**Exercise brief**: The answer is to be an exact copy of the lines below running from the line with "Al6NiCo in P-6m2, zinc" down to the line with "MgHg2S3 in Imm2, (010)", both ends included, and nothing more.

Saved data entries
◇ ◇ ◇ ◇ ◇ ◇ ◇
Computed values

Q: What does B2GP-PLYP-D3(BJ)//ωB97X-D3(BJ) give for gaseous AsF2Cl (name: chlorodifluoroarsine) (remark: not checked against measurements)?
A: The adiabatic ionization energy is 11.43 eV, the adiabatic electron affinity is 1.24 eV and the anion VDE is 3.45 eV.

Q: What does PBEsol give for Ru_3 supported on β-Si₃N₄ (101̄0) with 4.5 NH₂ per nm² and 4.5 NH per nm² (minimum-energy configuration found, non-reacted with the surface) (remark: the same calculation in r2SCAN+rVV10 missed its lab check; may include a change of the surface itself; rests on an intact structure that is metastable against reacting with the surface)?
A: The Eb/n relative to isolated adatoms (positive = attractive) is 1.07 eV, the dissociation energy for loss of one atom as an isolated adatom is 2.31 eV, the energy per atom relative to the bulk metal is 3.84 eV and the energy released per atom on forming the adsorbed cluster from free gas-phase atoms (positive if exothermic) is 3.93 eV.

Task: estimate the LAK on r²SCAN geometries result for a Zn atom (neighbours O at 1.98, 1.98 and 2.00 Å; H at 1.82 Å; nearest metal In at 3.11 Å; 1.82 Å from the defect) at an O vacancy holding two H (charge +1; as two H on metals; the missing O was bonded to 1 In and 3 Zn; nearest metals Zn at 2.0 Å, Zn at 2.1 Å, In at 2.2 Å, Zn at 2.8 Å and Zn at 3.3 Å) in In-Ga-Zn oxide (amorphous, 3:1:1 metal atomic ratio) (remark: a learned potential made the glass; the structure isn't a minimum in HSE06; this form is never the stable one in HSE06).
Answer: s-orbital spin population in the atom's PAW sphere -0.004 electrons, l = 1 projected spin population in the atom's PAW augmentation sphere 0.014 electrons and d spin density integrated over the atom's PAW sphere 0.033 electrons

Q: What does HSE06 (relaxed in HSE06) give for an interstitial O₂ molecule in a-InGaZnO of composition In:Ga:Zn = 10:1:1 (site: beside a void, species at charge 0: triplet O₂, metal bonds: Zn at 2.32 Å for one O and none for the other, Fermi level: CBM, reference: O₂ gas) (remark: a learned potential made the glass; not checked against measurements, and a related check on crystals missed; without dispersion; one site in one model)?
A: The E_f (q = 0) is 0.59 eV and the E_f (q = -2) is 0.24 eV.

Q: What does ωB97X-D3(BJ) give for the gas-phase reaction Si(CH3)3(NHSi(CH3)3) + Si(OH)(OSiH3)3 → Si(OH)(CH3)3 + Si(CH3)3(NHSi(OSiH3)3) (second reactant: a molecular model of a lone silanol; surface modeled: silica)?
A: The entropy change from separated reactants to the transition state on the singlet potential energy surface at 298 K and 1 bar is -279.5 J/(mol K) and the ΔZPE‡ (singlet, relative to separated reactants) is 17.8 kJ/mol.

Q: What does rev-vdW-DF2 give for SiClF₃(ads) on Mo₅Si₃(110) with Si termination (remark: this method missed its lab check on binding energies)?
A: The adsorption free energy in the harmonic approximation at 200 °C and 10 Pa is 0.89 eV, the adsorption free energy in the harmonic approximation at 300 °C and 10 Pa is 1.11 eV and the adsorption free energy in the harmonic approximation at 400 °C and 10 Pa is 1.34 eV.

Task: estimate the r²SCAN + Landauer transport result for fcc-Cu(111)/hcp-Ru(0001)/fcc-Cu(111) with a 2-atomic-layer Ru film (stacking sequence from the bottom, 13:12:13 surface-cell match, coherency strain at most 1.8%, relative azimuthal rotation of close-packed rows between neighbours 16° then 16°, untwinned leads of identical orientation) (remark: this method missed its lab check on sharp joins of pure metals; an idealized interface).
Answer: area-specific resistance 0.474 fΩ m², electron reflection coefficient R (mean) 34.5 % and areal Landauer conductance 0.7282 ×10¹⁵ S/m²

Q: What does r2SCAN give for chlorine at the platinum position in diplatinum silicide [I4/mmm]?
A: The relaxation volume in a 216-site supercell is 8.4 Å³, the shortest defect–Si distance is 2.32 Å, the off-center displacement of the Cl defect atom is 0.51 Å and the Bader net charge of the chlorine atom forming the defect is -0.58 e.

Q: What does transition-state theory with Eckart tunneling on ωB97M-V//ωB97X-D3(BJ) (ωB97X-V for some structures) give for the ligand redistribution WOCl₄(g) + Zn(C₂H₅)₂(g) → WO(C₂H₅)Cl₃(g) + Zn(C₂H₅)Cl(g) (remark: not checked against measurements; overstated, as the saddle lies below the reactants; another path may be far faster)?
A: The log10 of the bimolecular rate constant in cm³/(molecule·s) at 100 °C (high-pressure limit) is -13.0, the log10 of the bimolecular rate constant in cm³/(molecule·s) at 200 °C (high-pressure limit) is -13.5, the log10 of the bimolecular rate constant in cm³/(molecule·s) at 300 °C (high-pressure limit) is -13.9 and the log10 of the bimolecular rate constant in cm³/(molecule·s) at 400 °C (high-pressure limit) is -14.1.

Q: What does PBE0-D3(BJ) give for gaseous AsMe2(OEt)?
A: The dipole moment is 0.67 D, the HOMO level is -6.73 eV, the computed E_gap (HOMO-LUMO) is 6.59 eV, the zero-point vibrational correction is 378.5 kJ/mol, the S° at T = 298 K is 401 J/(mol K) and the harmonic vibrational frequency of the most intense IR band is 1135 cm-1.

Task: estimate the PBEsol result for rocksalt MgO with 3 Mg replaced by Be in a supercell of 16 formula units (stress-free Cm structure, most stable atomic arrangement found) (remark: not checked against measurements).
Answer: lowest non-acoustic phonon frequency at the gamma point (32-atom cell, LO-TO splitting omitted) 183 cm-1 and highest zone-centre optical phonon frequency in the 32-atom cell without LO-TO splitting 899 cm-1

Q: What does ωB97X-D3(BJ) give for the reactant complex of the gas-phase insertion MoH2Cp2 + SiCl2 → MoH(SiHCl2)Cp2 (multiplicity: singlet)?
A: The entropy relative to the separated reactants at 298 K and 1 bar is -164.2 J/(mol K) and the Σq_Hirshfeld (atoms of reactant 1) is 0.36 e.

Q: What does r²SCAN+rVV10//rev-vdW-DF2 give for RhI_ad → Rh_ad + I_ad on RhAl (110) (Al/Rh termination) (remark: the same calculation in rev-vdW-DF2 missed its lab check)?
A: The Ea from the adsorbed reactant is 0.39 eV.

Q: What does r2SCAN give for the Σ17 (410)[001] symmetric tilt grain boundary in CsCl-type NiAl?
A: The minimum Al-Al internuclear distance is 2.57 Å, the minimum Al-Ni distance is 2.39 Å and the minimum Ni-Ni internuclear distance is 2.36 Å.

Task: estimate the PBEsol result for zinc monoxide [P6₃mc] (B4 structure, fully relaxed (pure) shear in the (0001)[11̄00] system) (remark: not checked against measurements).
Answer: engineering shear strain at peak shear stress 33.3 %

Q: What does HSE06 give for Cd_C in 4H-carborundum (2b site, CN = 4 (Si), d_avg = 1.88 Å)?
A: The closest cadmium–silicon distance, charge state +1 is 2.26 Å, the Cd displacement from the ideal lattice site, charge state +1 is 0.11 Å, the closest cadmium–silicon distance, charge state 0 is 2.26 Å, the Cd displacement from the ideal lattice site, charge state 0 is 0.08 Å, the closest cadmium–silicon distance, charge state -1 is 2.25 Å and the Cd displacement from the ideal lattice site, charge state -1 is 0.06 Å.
◇ ◇ ◇ ◇ ◇ ◇ ◇
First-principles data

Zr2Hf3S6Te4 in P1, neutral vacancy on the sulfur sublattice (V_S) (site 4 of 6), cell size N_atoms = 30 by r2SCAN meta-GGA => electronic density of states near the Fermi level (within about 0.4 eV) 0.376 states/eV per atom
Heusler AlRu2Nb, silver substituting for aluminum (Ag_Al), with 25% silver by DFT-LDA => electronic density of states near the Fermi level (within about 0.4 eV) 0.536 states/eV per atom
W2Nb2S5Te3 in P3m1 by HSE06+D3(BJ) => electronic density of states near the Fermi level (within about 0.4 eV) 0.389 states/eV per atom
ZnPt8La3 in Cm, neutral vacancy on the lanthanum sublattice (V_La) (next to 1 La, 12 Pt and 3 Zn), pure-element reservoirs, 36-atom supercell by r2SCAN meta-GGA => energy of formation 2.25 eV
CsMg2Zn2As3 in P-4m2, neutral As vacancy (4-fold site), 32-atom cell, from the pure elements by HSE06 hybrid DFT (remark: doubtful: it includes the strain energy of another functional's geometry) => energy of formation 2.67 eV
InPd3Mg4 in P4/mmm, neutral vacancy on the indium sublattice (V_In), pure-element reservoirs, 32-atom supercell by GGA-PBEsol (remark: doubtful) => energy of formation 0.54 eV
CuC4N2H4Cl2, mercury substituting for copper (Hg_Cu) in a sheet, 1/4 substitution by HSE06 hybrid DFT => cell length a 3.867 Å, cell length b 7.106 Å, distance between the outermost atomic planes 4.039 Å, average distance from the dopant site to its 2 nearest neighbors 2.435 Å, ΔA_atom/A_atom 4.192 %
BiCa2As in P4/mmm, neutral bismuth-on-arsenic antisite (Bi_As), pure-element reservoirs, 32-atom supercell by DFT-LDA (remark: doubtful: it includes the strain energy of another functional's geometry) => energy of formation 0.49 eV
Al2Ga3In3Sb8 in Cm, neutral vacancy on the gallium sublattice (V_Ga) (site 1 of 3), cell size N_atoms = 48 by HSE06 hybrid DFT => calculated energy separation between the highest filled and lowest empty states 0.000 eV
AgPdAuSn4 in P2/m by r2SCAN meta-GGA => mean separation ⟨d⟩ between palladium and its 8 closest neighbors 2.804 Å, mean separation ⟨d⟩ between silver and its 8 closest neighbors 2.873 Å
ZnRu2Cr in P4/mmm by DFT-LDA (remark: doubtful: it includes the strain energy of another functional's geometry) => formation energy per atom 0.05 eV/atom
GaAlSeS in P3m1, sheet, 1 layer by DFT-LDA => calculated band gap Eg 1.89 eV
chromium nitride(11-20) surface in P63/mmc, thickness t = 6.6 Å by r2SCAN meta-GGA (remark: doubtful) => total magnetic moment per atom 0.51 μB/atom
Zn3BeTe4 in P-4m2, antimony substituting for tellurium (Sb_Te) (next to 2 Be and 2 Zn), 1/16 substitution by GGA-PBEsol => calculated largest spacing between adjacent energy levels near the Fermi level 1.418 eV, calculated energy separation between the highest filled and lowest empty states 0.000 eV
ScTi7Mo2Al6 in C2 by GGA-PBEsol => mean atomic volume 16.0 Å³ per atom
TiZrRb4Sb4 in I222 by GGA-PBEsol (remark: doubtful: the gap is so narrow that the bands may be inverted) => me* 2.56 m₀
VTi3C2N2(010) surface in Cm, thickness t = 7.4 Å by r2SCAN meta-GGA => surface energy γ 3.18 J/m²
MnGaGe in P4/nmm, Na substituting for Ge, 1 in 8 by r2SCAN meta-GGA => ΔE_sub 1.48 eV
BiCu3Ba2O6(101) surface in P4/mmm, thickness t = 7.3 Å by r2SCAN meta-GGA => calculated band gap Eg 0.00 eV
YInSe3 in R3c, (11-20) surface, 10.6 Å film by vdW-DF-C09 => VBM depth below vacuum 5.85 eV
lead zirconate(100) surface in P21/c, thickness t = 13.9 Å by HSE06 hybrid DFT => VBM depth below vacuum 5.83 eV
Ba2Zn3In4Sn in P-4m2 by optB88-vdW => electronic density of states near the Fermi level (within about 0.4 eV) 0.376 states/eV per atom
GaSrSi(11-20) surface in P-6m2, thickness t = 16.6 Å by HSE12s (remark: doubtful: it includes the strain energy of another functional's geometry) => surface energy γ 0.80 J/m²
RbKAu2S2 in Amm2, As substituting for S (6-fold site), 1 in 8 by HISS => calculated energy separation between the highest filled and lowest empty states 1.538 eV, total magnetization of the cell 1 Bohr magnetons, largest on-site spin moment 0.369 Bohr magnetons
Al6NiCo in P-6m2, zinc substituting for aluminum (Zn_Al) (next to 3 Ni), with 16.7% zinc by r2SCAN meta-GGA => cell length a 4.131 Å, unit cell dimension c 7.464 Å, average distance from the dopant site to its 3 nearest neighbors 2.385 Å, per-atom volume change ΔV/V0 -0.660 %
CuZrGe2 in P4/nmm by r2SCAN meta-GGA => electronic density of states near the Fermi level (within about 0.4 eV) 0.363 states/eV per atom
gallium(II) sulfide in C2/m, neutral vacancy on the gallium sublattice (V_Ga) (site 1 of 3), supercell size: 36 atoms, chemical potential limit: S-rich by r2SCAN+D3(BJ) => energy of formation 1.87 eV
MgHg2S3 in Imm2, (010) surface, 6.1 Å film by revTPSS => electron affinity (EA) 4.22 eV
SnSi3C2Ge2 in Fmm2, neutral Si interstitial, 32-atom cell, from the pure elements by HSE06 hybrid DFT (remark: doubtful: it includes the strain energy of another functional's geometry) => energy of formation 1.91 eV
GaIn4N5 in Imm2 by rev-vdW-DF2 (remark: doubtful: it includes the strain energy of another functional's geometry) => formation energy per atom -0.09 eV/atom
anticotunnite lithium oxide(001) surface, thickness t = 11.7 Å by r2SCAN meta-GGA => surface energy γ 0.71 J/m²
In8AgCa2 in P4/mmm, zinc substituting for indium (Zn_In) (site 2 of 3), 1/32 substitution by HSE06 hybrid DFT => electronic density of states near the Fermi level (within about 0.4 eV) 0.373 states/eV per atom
◇ ◇ ◇ ◇ ◇ ◇ ◇
**Response to this task**:
Al6NiCo in P-6m2, zinc substituting for aluminum (Zn_Al) (next to 3 Ni), with 16.7% zinc by r2SCAN meta-GGA => cell length a 4.131 Å, unit cell dimension c 7.464 Å, average distance from the dopant site to its 3 nearest neighbors 2.385 Å, per-atom volume change ΔV/V0 -0.660 %
CuZrGe2 in P4/nmm by r2SCAN meta-GGA => electronic density of states near the Fermi level (within about 0.4 eV) 0.363 states/eV per atom
gallium(II) sulfide in C2/m, neutral vacancy on the gallium sublattice (V_Ga) (site 1 of 3), supercell size: 36 atoms, chemical potential limit: S-rich by r2SCAN+D3(BJ) => energy of formation 1.87 eV
MgHg2S3 in Imm2, (010) surface, 6.1 Å film by revTPSS => electron affinity (EA) 4.22 eV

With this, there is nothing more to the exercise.